Begin with the first line of the entries below and reproduce each line exactly, ending with the line that holds "Within GGA-PBEsol, Mg3SeTe2".
——————————
Computed values

Within PBEsol+D3(BJ), InGaSe2 (P3m1) (+3% uniaxial strain along [11-20]) (remark: doubtful: the gap is so narrow that the bands may be crossed or inverted) is found to have a calculated energy band gap of 0.12 eV.
Within GGA-PBEsol, Mg3SeTe2 (No. 156) (-0.5% biaxial strain in the (0001) plane) (remark: without LO-TO splitting) is found to have a highest-frequency Γ mode without LO–TO splitting of 303 1/cm.
Within GGA-PBEsol, Ga3AlP4 (No. 156) (+2% uniaxial strain along [0001]) is found to have a lowest q = 0 optical phonon frequency ν_opt (minus sign if imaginary) of 63.43 1/cm, a one-third of the trace of the high-frequency dielectric tensor of 10.00 and a zero-frequency electronic refractive index (directional average) of 3.163.
Within PET-OMat-S (machine-learned potential), Ta3NbV2N6 (No. 150) is found to have a mean atomic volume of 10.9 Å³ per atom.
Mg5S4Te (No. 119) was studied in GGA-PBEsol, where its mean atomic volume equals 24.4 Å³ per atom.
Within SevenNet-l3i5 (machine-learned potential), Mg2ZrGeO6 (No. 146) is found to have an E_f of -2.55 eV/atom.
Al4PAs2Sb (Pmm2) was studied in GW (G0W0@PBE), where its calculated lowest direct bandgap equals 1.420 eV.
Within GGA-PBEsol, In2BiBr (No. 44) (+0.75% biaxial strain in the (001) plane) is found to have an a of 4.060 Å, a lattice constant b of 4.510 Å, a length of lattice vector c of 13.24 Å, a ρ of 7.102 g cm⁻³, a nearest-neighbor distance averaged over all atoms of 2.954 Å and a minimum first-shell distance around Br of 3.034 Å.
Within MACE-MPA-0 (machine-learned potential), Sr2NbPbO6 (No. 123) is found to have a lowest q = 0 optical phonon frequency ν_opt (minus sign if imaginary) of -208.6 1/cm.
MgIr2Al (No. 225) was studied in GGA-PBE, where its mean atomic volume equals 14.2 Å³ per atom.
In2BAlSbAs3 (No. 8) was studied in GGA-PBEsol, where its E_f equals 0.09 eV/atom.
Within PET-OMat-S (machine-learned potential), Ag5NiSn2 (No. 6) (+1.2% biaxial strain in the (100) plane) is found to have a strain energy of 1.524 meV atom⁻¹ and a ⟨σ_∥⟩ (tension positive) of 1.110 GPa.
GeSi5N8 (I-4) (+1% biaxial strain in the (110) plane) was studied in GFN1-xTB (tight binding) (remark: doubtful), where its directionally averaged hole effective mass (harmonic mean) equals 2.195 mₑ.
Li9P2N (No. 166) (+3% biaxial strain in the (10-10) plane) was studied in GGA-PBEsol, where its length of lattice vector c equals 13.69 Å, its ρ equals 1.117 g cm⁻³, its nearest-neighbor distance averaged over all atoms equals 2.210 Å, its minimum first-shell distance around Li equals 1.941 Å, its maximum first-shell Li–neighbour separation r_max equals 2.699 Å and its out-of-plane strain ε_⊥ for the (10-10) orientation equals -0.709 %.
NaLiSb2Se4 (No. 25) was studied in r²SCAN (remark: doubtful), where its average electron effective mass equals 0.06 mₑ.
Within LDA, PtOTe (P3m1) is found to have a mean atomic volume of 15.6 Å³ per atom.
TiCoSi (P-62m) (+1% uniaxial strain along [1-100]) was studied in GGA-PBEsol, where its DOS near E_F (about ±0.2 eV) equals 0.755 states/eV per atom, its strain energy equals 0.973 meV atom⁻¹ and its uniaxial normal stress (compression negative) equals 2.462 GPa.
Within r²SCAN, cinnabar-type mercury telluride (+1% biaxial strain in the (0001) plane, other dimensions held) is found to have a lowest q = 0 optical phonon frequency ν_opt (minus sign if imaginary) of 21.27 1/cm.
Within GGA-PBE, AuInSn (P3m1) is found to have a DOS near E_F (about ±0.2 eV) of 0.431 states/eV per atom and an average v_F of 10.80 10⁵ m/s.
Sc3Ga2Al3N8 (No. 156) was studied in GGA-PBE, where its mean atomic volume equals 12.4 Å³ per atom.
A 2D sheet of germanium selenide was studied in GGA-PBEsol, where its lowest q = 0 optical phonon frequency ν_opt (minus sign if imaginary) equals 191.1 1/cm.
Within GGA-PBEsol, Sr3HfTiO7 (No. 107) (-0.75% uniaxial strain along [001]) is found to have a strain energy of 0.643 meV atom⁻¹ and a uniaxial normal stress (compression negative) of -1.847 GPa.
Within GGA-PBEsol, Mn3FeF8 (No. 10) is found to have a max. atomic spin moment m_s of 4.106 μB.
Ti4Si3Ge (P2/m) was studied in GGA-PBE, where its DOS near E_F (about ±0.2 eV) equals 0.535 states/eV per atom.
Within CHGNet 0.3.0 (machine-learned potential), Al2AsSb (R3m) (-2% biaxial strain in the (11-20) plane) (remark: without LO-TO splitting) is found to have a highest-frequency Γ mode without LO–TO splitting of 272 1/cm.
Within HSEsol, zinc-blende indium nitride (-2% biaxial strain in the (001) plane) is found to have a calculated energy band gap of 0.47 eV. Measurements on unstrained InN (zincblende, F-43m) find a band gap of 0.61 eV (direct).
Within GGA-PBEsol, PtPdSi2 (No. 31) (+2.4% uniaxial strain along [100]) is found to have a DOS near E_F (about ±0.2 eV) of 0.225 states/eV per atom, a strain energy of 3.016 meV atom⁻¹ and a uniaxial normal stress (compression negative) of 2.769 GPa.
Within PBEsol0, SiGe (No. 156) (+0.8% biaxial strain in the (0001) plane) is found to have a calculated lowest direct bandgap of 1.551 eV.
Within GGA-PBEsol, Sn3Ge5 (No. 6) is found to have a mean atomic volume of 27.1 Å³ per atom.
Within PET-MAD-S 1.6 (machine-learned potential), SrCaTi2O6 (No. 123) is found to have a mean atomic volume of 11.7 Å³ per atom.
Ga6NAs5 (P3m1) was studied in GFN1-xTB (tight binding), where its mean atomic volume equals 22.1 Å³ per atom.
Within GGA-PBEsol, Mo6RuNi (No. 200) (-4.5% uniaxial strain along [001], other dimensions held) is found to have a nearest-neighbor distance averaged over all atoms of 2.457 Å, a minimum first-shell distance around Mo of 2.325 Å and a maximum first-shell Mo–neighbour separation r_max of 2.974 Å.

First-principles data

With LAK, we obtain for Co₂AgSi₂ in P4/mbm, tetragonal (fixed Co₂CuSi₂ cell) a density of states within about 0.2 eV of the Fermi level of 0.272 states/eV per atom.

Calculations on Cr₄Ru in I4/m, tetragonal ((001) in-plane biaxial strain of +1%) with MS-PBEl yield a density of states within about 0.2 eV of the Fermi level of 1.094 states/eV per atom, an energy relative to the unstrained cell of 3.990 meV/atom and a mean in-plane stress, positive in tension of 5.180 GPa.

With AM05, we obtain for RbTcF₆ in Fm3̄m, cubic a density of states within about 0.2 eV of the Fermi level of 2.084 states/eV per atom, a shear modulus (Hill average) of 2.75 GPa, a Young's modulus (Hill average) of 7.60 GPa, an elastic constant C11 of 26.14 GPa, an elastic constant C12 of 3.06 GPa and an elastic constant C44 of 0.40 GPa.

With LDA, we obtain for chromium tetraboride in Immm, orthorhombic ((001) in-plane biaxial strain of +0.8%) a density of states within about 0.2 eV of the Fermi level of 0.123 states/eV per atom.

With optB88-vdW, we obtain for ScRhPt2 in P4/mmm a density of states within about 0.2 eV of the Fermi level of 0.899 states/eV per atom, a mean Fermi velocity of 4.033 10⁵ m/s, a shear modulus (Hill average) of 100.5 GPa, a Young's modulus (Hill average) of 258.5 GPa, an elastic constant C11 of 297.8 GPa and an elastic constant C12 of 152.3 GPa.

Calculations on FePtSi₂ in P4/mmm, tetragonal with SCAN yield a density of states within about 0.2 eV of the Fermi level of 0.273 states/eV per atom, a mean Fermi velocity of 7.648 10⁵ m/s, a spin polarisation near the Fermi level of 15.16 % and a largest spin moment on one atom of 1.663 μB.

Calculations on LaPt3B in Pm-3m with PBEsol yield a density of states within about 0.2 eV of the Fermi level of 0.754 states/eV per atom.

Calculations on NbZrTa₂Si₂ in Fmm2, orthorhombic with r2SCAN yield a density of states within about 0.2 eV of the Fermi level of 0.586 states/eV per atom, a Drude plasma energy (mean over directions) of 3.913 eV and a resistivity times mean free path, ρλ (mean over directions) of 13.91 10⁻¹⁶ Ω m².

Calculations on TiIrRhPt in Pmmm (-3% uniaxial strain along [100]) with LDA yield a density of states within about 0.2 eV of the Fermi level of 0.478 states/eV per atom and a mean Fermi velocity of 5.469 10⁵ m/s.

Calculations on YScCd in I4mm with AM05 yield a density of states within about 0.2 eV of the Fermi level of 1.705 states/eV per atom and a mean Fermi velocity of 1.839 10⁵ m/s.

With mBEEF, we obtain for CGeSi3 in R3m a density of states within about 0.2 eV of the Fermi level of 0.078 states/eV per atom.

With r2SCAN-L, we obtain for PdNiIn in P4/nmm, tetragonal a density of states within about 0.2 eV of the Fermi level of 0.588 states/eV per atom.

Calculations on Ba₃Mn₂O₅ in Immm, orthorhombic (fixed Ba₃Cu₂O₅ cell) with r2SCAN+rVV10 yield a density of states within about 0.2 eV of the Fermi level of 0.133 states/eV per atom, a spin polarisation near the Fermi level of 13.14 % and a largest spin moment on one atom of 3.219 μB.

Calculations on V₂RhC in R3m, rhombohedral with HISS yield a density of states within about 0.2 eV of the Fermi level of 0.314 states/eV per atom and a mean Fermi velocity of 4.422 10⁵ m/s.

Calculations on Sr₂AgZn in Amm2, orthorhombic with rev-vdW-DF2 yield a density of states within about 0.2 eV of the Fermi level of 0.651 states/eV per atom, a mean Fermi velocity of 4.359 10⁵ m/s, a shear modulus (Hill average) of 13.14 GPa, a Young's modulus (Hill average) of 34.01 GPa, a Poisson's ratio (Hill average) of 0.294 and a longitudinal speed of sound in a polycrystal of 3.130 km/s.

Calculations on Ta₂ZnAl in Amm2, orthorhombic ((001) in-plane biaxial strain of +3%) with r2SCAN+SOC yield a density of states within about 0.2 eV of the Fermi level of 0.433 states/eV per atom, a mean Fermi velocity of 3.963 10⁵ m/s, an energy relative to the unstrained cell of 29.39 meV/atom and a mean in-plane stress, positive in tension of 9.364 GPa.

We ran PET-OMat-S (machine-learned potential) on the (110) surface of zinc-blende InSb (F-43m) (7.0 Å film) and found that its surface energy per unit area is 0.4 J/m².

We ran SevenNet-0 (machine-learned potential) on a GaAlNP(11-20) slab (No. 156) (10.6 Å thick film) and found that its surface energy per unit area is 0.4 J/m².

We ran DFT-PBEsol on an InAlO3(010) slab (No. 9) (12.1 Å thick film) and found that its CBM depth below vacuum is 4.5 eV.

We ran DFT-PBE on In2GaAlO6 (No. 187) and found that its calculated largest gap near E_F is 2.158 eV and its calculated highest occupied to lowest unoccupied eigenvalue gap is 2.158 eV.

We ran DFT-r2SCAN on a neutral vacant Al site in In2GaAlN4 (No. 156) (supercell size: 32 atoms, reference: pure elements) and found that its ΔE_f is 8.4 eV.

When Al4PAs2Sb (No. 160) is calculated with DFT-PBEsol, the cell length a is 4.062 Å, the unit-cell edge length c is 39.92 Å, the calculated density is 3.585 g/cm3, the mean nearest-neighbour (NN) spacing is 2.451 Å and the shortest interatomic distance is 2.375 Å.

We ran DFT-PBE on the (11-20) surface of TiSiC2 (P3m1) (4.9 Å film) and found that its CBM depth below vacuum is 3.8 eV.

We ran PBE+D3(BJ) on a B2Te5(100) slab (No. 87) (8.0 Å thick film) and found that its CBM depth below vacuum is 4.0 eV.

We ran DFT-PBEsol on a neutral vacant Zn site (next to 4 Te) in Zn4SeTe3 (No. 115) (supercell size: 32 atoms) (remark: doubtful) and found that its total magnetic moment per cell is 0.212 Bohr magnetons and its largest on-site spin moment is 0.014 Bohr magnetons.

When MgSc2N2F2 (F-43m) is calculated with DFT-PBE, the average high-frequency dielectric constant is 4.177, the mean long-wavelength refractive index is 2.044 and the signed birefringence (n_ε − n_ω) is 0.000.

When a 2D sheet of CuI (copper iodide) (No. 156) (1-layer) is calculated with PBE+D3, the CBM depth below vacuum is 2.4 eV. Experimentally, CuI (F-43m) has an electron affinity of 3 eV.

When neutral antisite Mo on the Al sublattice in MoAl12 (No. 204) (26-atom host supercell, Al-rich regime) is calculated with DFT-PBEsol, the ΔE_f is 2.2 eV.

We ran PBE+D3(BJ) on Bi substituting for Se in SnWS3Se (P3m1) (under -1% of biaxial strain in the (0001) plane, 1 in 4) and found that its cell length a is 3.362 Å, its unit-cell edge length c is 12.04 Å, its avg. dopant–NN distance (3 neighbors) is 2.882 Å and its relative change in volume per atom is -0.607 %.

When a 2D sheet of Hf2ZrSe6 (No. 162) (2-layer) is calculated with PBE+D3(BJ), the energy of cleavage is 0.5 J/m².

When a neutral Ti-on-Nb antisite in TiNbO4 (P-421m) (24-atom cell) is calculated with DFT-PBE (remark: doubtful), the electronic DOS in a window of about ±0.4 eV centered on the Fermi energy is 0.454 states/eV per atom.

When O at the N position (next to 1 Ge and 2 Si) in GeSi5N8 (No. 82) (1 out of 16) is calculated with DFT-PBE, the cell length a is 6.574 Å, the unit-cell edge length c is 6.684 Å, the avg. dopant–NN distance (3 neighbors) is 1.899 Å and the relative change in volume per atom is 1.687 %.

When Mn substituting for Ta in Ta (Im-3m) (1 in 32) is calculated with DFT-PBE, the electronic DOS in a window of about ±0.4 eV centered on the Fermi energy is 1.244 states/eV per atom.

When a D022 titanium trialuminide(100) slab (7.6 Å thick film) is calculated with DFT (LDA), the electronic DOS in a window of about ±0.2 eV centered on the Fermi energy is 0.746 states/eV per atom.

We ran DFT-r2SCAN on a VWGe2Si2(110) slab (No. 123) (6.8 Å thick film) and found that its electronic DOS in a window of about ±0.2 eV centered on the Fermi energy is 0.861 states/eV per atom.

We ran DFT (LDA) on a (110)-cut slab of HfSnS4 (t_film ≈ 8 Å, surface ∥ parent {100}_cubic) and found that its ionisation energy is 6.4 eV.

We ran rigid-ion Morse (force field) on BaSrTi2O6 (BST50) (No. 225) (remark: doubtful: the cell and its end members may not have kept one structure) and found that its excess enthalpy over a mechanical mixture of I4/mcm SrTiO3 and I4/mcm BaTiO3 is 5.880 meV per atom.

We ran DFT-PBEsol on SrCaZr2Al8 (No. 160) and found that its electronic DOS in a window of about ±0.4 eV centered on the Fermi energy is 0.478 states/eV per atom.

When a 2D sheet of GeSiP2 is calculated with DFT-PBE, the calculated largest gap near E_F is 1.714 eV and the calculated highest occupied to lowest unoccupied eigenvalue gap is 1.714 eV.

When Bi substituting for Te (next to 1 Cd and 3 Mg) in MgCd3ZnTe5 (Cm) (1 in 15) is calculated with DFT-PBEsol (remark: doubtful: the moment doesn't fit the electron count, so bands are partly filled on this k-mesh), the total magnetic moment per cell is 0.556 Bohr magnetons and the largest on-site spin moment is 0.127 Bohr magnetons.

## Co₂Fe₅ (110) surface (C2/m), t_film = 3.8 Å
PBEsol results
remark: doubtful
electronic DOS in a window of about ±0.2 eV centered on the Fermi energy: 1.005 states/eV per atom

## ZnMgSiO₄ (Imma), point defect Si_Mg⁰, 28-atom supercell, elemental reference states
SevenNet-0 (machine-learned potential) results
defect formation energy: 4.10 eV

## V2AlO4 (Imma), Mn substituting for V (6-fold site), 1 in 8
AM05 results
electronic DOS in a window of about ±0.4 eV centered on the Fermi energy: 0.514 states/eV per atom
spin polarization ratio near the Fermi energy: 79.79 %
net spin magnetic moment per cell: 21.95 μ_B
maximum local spin moment: 4.260 μ_B

## Al₃GaB₂N₆ (Cm), point defect Sn_Al (site 3 of 3), 1/9 substitution
PBE results
remark: doubtful: it includes the strain energy of another functional's geometry
ΔE_sub: 5.83 eV

## hexagonal-diamond Ge (P63/mmc)
r2SCAN results
calculated energy of the lowest unoccupied state relative to the highest occupied state: 0.090 eV

## 6H-zinc monosulfide, point defect Al_Zn (site 3 of 3), 1/18 substitution
PBE results
lattice parameter along the a axis: 3.867 Å
c lattice constant: 18.98 Å
⟨d_NN⟩ (dopant site, 4-fold coordination): 2.316 Å
ΔV_atom/V_atom: 1.577 %

## AlSc₂N₃ (001) surface (Immm), t_film = 13.9 Å
LDA results
VBM depth below vacuum: 3.71 eV

## InBP₂ (R3m), point defect Hg_In, 1/7 substitution
r2SCAN results
electronic DOS in a window of about ±0.4 eV centered on the Fermi energy: 0.130 states/eV per atom

## BiPtHf (110) surface (I4mm), t_film = 7.2 Å
PBE results
electronic DOS in a window of about ±0.2 eV centered on the Fermi energy: 0.727 states/eV per atom

## PbBi2SnO6 (R3), La substituting for Bi (site 2 of 2), 1 in 8
LDA results
ΔE_sub: -5.72 eV

## TiSi2C3 (I-4m2), neutral C-on-Si antisite, 54-atom cell
HSE03 results
calculated widest band gap in the vicinity of the Fermi level: 1.397 eV
calculated energy of the lowest unoccupied state relative to the highest occupied state: 1.397 eV

## γ-CuI (F-43m), (110) surface, 10.6 Å film
r2SCAN results
VBM depth below vacuum: 4.81 eV
measured: CuI (F-43m): ionisation energy 5.2 eV

## Ni₂CaSi (101̄0) surface (P6₃/mmc), t_film = 10.3 Å
LDA results
remark: doubtful: it includes the strain energy of another functional's geometry
surface energy per unit area: 1.97 J/m²

## Sb2Te3, sheet
PW91 results
VBM depth below vacuum: 4.88 eV

## lithium gallium disulfide (LiGaS₂) (P3m1), (112̄0) facet, t_film = 3.8 Å
PBEsol results
electron affinity: 3.41 eV

## molybdic anhydride-II (P2₁/m), free-standing 2D crystal, thickness of 2 layers
rev-vdW-DF2 results
electron affinity: 6.99 eV
measured: MoO3 (Pnma): electron affinity 6.4 eV

## Ta2TiC3 (Immm), (001) surface, 18.7 Å film
PBEsol results
work function φ: 4.11 eV

## SiGe (112̄0) surface (R3̄m), H-terminated 6.0 Å slab
PBE results
slab thickness between the outermost non-H nuclei: 3.915 Å
minimum interatomic distance excluding H atoms: 2.354 Å

## alpha-quartz GeO2 (P3121), (0001) surface, 5.8 Å film
rigid-ion Morse (force field) results
surface energy per unit area: 2.29 J/m²

## elemental tantalum (Ta) (Im3̄m)
rSCAN results
electronic DOS in a window of about ±0.4 eV centered on the Fermi energy: 1.246 states/eV per atom

## Al₂CuAg (112̄0) surface (P6̄m2), t_film = 8.5 Å
r2SCAN+SOC results
calculated energy gap: 0.00 eV

## cubic lanthanum iron oxide (Pm3̄m)
PBE results
lattice parameter along the a axis: 3.869 Å
calculated density: 6.961 g/cm^3
average nearest-neighbor distance ⟨d_NN⟩: 2.095 Å
mean Fe–neighbor distance (6 nearest neighbors): 1.934 Å
measured: LaFeO3 (orthorhombic, Pnma): density 6.63 g/cm³

## CuNi₂Ir (110) surface (Pmmm), t_film = 8.5 Å
LDA results
remark: doubtful: it includes the strain energy of another functional's geometry
surface energy per unit area: 2.78 J/m²

## AlIn₂N₂P (Cm)
SevenNet-0+D3(BJ) (machine-learned potential) results
volume per atom: 16.9 A^3/atom

## ReSb₄ (P1̄)
PBEsol results
ΔH_f: 0.20 eV atom⁻¹

## B20 nickel monosilicide
PBE results
D(E_F): 0.314 states/eV per atom

## vanadium aluminium carbide MAX phase (112̄0) surface (P6₃/mmc), t_film = 7.2 Å
PBEsol results
average nearest-neighbor distance ⟨d_NN⟩: 2.122 Å
z_max − z_min of the slab's atomic positions: 5.860 Å
shortest interatomic distance: 1.911 Å

## In₂NP (112̄0) surface (P3m1), t_film = 7.6 Å
PBEsol results
average nearest-neighbor distance ⟨d_NN⟩: 2.205 Å
z_max − z_min of the slab's atomic positions: 6.897 Å
shortest interatomic distance: 2.063 Å

## diarsenic triselenide (As₂Se₃) (P2₁/c), free-standing 2D crystal, thickness of 2 layers
PBE+D3(BJ) results
directionally averaged hole effective mass (harmonic mean): 0.379 m_0

## W₃NbS₄Se₄ (R3m)
PBE+D3(BJ) results
volume per atom: 18.6 A^3/atom

## CsCl-type IrLu, point defect V_Lu⁰, supercell size: 32 atoms
PBEsol results
remark: doubtful: the average over energy may be far from the value at the Fermi level itself, and can even change the other way
electronic DOS in a window of about ±0.4 eV centered on the Fermi energy: 0.345 states/eV per atom

## AlGaInAs₃ (010) surface (Cm), t_film = 4.1 Å
HSE06@PBE results
VBM depth below vacuum: 5.70 eV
——————————
Response area:
Computed values

Within PBEsol+D3(BJ), InGaSe2 (P3m1) (+3% uniaxial strain along [11-20]) (remark: doubtful: the gap is so narrow that the bands may be crossed or inverted) is found to have a calculated energy band gap of 0.12 eV.
Within GGA-PBEsol, Mg3SeTe2 (No. 156) (-0.5% biaxial strain in the (0001) plane) (remark: without LO-TO splitting) is found to have a highest-frequency Γ mode without LO–TO splitting of 303 1/cm.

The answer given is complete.